**What you will do:** Determine how many lines of the entries that follow contain "this", and respond with that number alone.

**Saved entries:**
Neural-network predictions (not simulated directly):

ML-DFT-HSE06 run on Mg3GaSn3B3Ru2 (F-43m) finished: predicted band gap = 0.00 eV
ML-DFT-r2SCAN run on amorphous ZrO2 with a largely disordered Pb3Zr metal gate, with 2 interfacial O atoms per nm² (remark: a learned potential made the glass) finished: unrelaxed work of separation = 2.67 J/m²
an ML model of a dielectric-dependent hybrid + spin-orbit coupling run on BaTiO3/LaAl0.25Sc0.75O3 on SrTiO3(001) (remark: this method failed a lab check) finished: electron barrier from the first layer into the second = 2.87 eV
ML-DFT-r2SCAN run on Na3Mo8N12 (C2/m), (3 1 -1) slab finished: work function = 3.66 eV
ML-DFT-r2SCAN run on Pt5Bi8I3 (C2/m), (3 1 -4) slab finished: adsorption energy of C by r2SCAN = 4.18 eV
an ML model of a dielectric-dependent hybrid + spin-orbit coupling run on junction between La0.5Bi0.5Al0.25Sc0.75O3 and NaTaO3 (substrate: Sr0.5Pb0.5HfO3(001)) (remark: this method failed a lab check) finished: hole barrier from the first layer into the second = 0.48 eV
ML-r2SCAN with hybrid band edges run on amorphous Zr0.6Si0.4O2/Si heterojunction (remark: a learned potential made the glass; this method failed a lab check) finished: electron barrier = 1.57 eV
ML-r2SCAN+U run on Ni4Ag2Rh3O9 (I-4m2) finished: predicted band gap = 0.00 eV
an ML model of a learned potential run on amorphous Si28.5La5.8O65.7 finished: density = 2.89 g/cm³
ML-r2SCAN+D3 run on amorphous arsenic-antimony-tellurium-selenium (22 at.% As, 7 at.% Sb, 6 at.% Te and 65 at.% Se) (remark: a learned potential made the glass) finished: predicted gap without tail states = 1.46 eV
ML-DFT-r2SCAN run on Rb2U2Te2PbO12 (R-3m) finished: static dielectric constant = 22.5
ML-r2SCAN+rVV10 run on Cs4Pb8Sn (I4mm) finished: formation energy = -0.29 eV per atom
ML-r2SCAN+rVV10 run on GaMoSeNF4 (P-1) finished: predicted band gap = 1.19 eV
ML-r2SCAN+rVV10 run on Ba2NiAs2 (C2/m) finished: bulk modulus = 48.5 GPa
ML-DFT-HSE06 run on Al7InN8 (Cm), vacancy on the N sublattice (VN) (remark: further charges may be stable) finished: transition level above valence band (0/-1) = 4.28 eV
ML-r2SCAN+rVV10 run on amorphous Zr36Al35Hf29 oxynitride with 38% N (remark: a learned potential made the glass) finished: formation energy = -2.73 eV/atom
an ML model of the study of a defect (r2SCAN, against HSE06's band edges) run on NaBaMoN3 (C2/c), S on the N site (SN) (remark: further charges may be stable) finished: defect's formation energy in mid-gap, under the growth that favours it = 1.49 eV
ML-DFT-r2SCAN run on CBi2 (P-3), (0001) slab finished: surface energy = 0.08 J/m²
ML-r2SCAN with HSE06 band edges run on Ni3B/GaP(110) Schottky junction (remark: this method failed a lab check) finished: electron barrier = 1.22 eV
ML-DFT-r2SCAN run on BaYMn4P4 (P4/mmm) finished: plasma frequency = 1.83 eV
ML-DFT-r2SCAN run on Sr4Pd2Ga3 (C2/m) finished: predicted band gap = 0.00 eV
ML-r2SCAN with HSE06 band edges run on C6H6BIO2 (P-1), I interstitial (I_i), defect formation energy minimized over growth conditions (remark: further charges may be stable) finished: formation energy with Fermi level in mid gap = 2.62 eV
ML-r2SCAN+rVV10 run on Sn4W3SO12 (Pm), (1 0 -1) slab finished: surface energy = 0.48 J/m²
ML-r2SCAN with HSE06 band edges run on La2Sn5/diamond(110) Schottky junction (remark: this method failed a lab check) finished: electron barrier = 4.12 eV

**Response box:** 5